### Brief
Up to and including the line containing "AgCuMgSiS4(110) slab; I-4;", set down each line of the entries below exactly, starting from the first, and leave out the rest.

Saved entries:
━━━

DFT results

Crystal; Space group; Case; Theory; Remark; Result
AgCuMgSiS4(110) slab; I-4; slab: large; the study of adsorption in HSE06+D4 (starting from r2SCAN's structures); -; E_ads of CO (HSE06+D4) -0.86 eV
rhenium iodide (ReI3); Pmmn; (001) surface plane; the study of adsorption in HSE06+D4 (starting from r2SCAN+rVV10's structures); -; E_ads of CO (HSE06+D4) -0.13 eV
Na2CuIn3Hf3S12(001) slab; P-1; slab: large; the study of adsorption in HSE06+D4 (starting from r2SCAN+rVV10's structures); -; E_ads of CO (HSE06+D4) -0.96 eV
Ag2Ga2Te3Se; C2; (101) surface; the study of adsorption in HSE06+D4 (starting from r2SCAN+rVV10's structures); -; E_ads of CO (HSE06+D4) -0.27 eV
PdAlGe2Ir2Te3(100) slab; P21/c; -; the study of adsorption in HSE06+D4 (starting from r2SCAN+rVV10's structures); -; E_ads of CO (HSE06+D4) -2.18 eV
praseodymium copper sulfide (PrCuS2); P21/c; (102) surface plane; the study of adsorption in HSE06+D4 (starting from r2SCAN+rVV10's structures); -; E_ads of CO (HSE06+D4) -0.47 eV
magnesium scandium chromium sulfide (MgScCrS4); Imma; (110) surface plane, slab: large; the study of adsorption in HSE06+D4 (starting from r2SCAN's structures); -; E_ads of CO (HSE06+D4) -0.86 eV
NaAgNi2V2O8(001) slab; P-1; slab: large; the study of adsorption in HSE06+D4 (starting from r2SCAN+rVV10's structures); -; E_ads of CO (HSE06+D4) -0.89 eV
zinc telluride (ZnTe); -; (110) surface plane, slab: large; the study of adsorption in HSE06+D4 (starting from r2SCAN+rVV10's structures); -; E_ads of CO (HSE06+D4) -0.35 eV
La4Pd2ThTe8; I-4; (100) surface, slab: large; the study of adsorption in HSE06+D4 (starting from r2SCAN+rVV10's structures); -; E_ads of CO (HSE06+D4) -0.90 eV
LiSc2PSe2(01-12) slab; P-3m1; slab: large; the study of adsorption in HSE06+D4 (starting from r2SCAN+rVV10's structures); -; E_ads of CO (HSE06+D4) -0.66 eV
ThGeS4(101) slab; I41/a; -; the study of adsorption in HSE06+D4 (starting from r2SCAN+rVV10's structures); -; E_ads of CO (HSE06+D4) -0.71 eV
barium indium oxide (Ba3In2O6); I4/mmm; (001) surface plane, slab: large; the study of adsorption in HSE06+D4 (starting from r2SCAN's structures); -; E_ads of CO (HSE06+D4) -0.81 eV
K2PaCl6; P21/c; (011) surface; the study of adsorption in HSE06+D4 (starting from r2SCAN+rVV10's structures); -; E_ads of CO (HSE06+D4) -0.23 eV
lithium protactinium bromide (Li2PaBr6); P-31m; (0001) surface plane, slab: large; the study of adsorption in HSE06+D4 (starting from r2SCAN+rVV10's structures); -; E_ads of CO (HSE06+D4) -0.13 eV
hafnium tantalum tin boride (HfTaSnB3); Cmcm; (010) surface plane; the study of adsorption in HSE06+D4 (starting from r2SCAN's structures); -; E_ads of CO (HSE06+D4) -0.10 eV
Sn3O4; P21/c; (100) surface; the study of adsorption in HSE06+D4 (starting from r2SCAN+rVV10's structures); -; E_ads of CO (HSE06+D4) -0.15 eV
sodium copper sulfide (NaCuS); P63/mmc; (11-24) surface plane; the study of adsorption in HSE06+D4 (starting from r2SCAN's structures); -; E_ads of CO (HSE06+D4) -0.62 eV
Li2ZrSnS4; P2/c; (121) surface, slab: large; the study of adsorption in HSE06+D4 (starting from r2SCAN+D3's structures); -; E_ads of CO (HSE06+D4) -0.61 eV
potassium zirconium tin telluride (K2ZrSnTe4); P2/c; (10-1) surface plane, slab: large; the study of adsorption in HSE06+D4 (starting from r2SCAN+rVV10's structures); -; E_ads of CO (HSE06+D4) -0.82 eV
palladium tin sulfide (PdSnS); Pca21; (010) surface plane, slab: large; the study of adsorption in HSE06+D4 (starting from r2SCAN+rVV10's structures); -; E_ads of CO (HSE06+D4) -0.84 eV
Sc4GeP2Se(001) slab; P4/mmm; -; the study of adsorption in HSE06+D4 (starting from r2SCAN's structures); on one of two sides that nearly tie; "E_ads of CO (HSE06+D4) -0.76 eV; HSE06+D4 adsorption energy difference ΔE_H* − ΔE_CO* 0.74 eV"
molybdenum gold nitride (Mo3Au2N2); P63/mmc; (0001) surface plane; the study of adsorption in HSE06+D4 (starting from r2SCAN's structures); -; E_ads of CO (HSE06+D4) -0.43 eV
Ba3Sr2Sn4O13; Cmcm; (100) surface; the study of adsorption in HSE06+D4 (starting from r2SCAN+rVV10's structures); -; E_ads of CO (HSE06+D4) -0.63 eV
kesterite Cu2ZnGeS4(100) slab; I-4; slab: large; the study of adsorption in HSE06+D4 (starting from r2SCAN's structures); -; E_ads of CO (HSE06+D4) -0.96 eV
AgCuSiSe3(010) slab; Cc; slab: large; the study of adsorption in HSE06+D4 (starting from r2SCAN's structures); -; E_ads of CO (HSE06+D4) -0.57 eV
ScSbSe3(110) slab; Fdd2; slab: large; the study of adsorption in HSE06+D4 (starting from r2SCAN+rVV10's structures); -; E_ads of CO (HSE06+D4) -0.67 eV
lithium indium hafnium sulfide (LiInHfS4); P4122; (110) surface plane, slab: large; the study of adsorption in HSE06+D4 (starting from r2SCAN+rVV10's structures); -; E_ads of CO (HSE06+D4) -0.69 eV
Ba3Pu2O7; Cmc21; (100) surface, slab: large; the study of adsorption in HSE06+D4 (starting from r2SCAN+rVV10's structures); -; E_ads of CO (HSE06+D4) -1.09 eV
YSc2Ge6SbTe12(13-3) slab; C2/m; slab: large; the study of adsorption in HSE06+D4 (starting from r2SCAN's structures); -; E_ads of CO (HSE06+D4) -0.82 eV
chalcopyrite CuInS2(110) slab; -; slab: large; the study of adsorption in HSE06+D4 (starting from r2SCAN+rVV10's structures); -; E_ads of CO (HSE06+D4) -0.60 eV
Cu2ReCl6; P21/c; (011) surface, slab: large; the study of adsorption in HSE06+D4 (starting from r2SCAN+rVV10's structures); -; E_ads of CO (HSE06+D4) -0.83 eV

━━━

### Task output
DFT results

Crystal; Space group; Case; Theory; Remark; Result
AgCuMgSiS4(110) slab; I-4; slab: large; the study of adsorption in HSE06+D4 (starting from r2SCAN's structures); -; E_ads of CO (HSE06+D4) -0.86 eV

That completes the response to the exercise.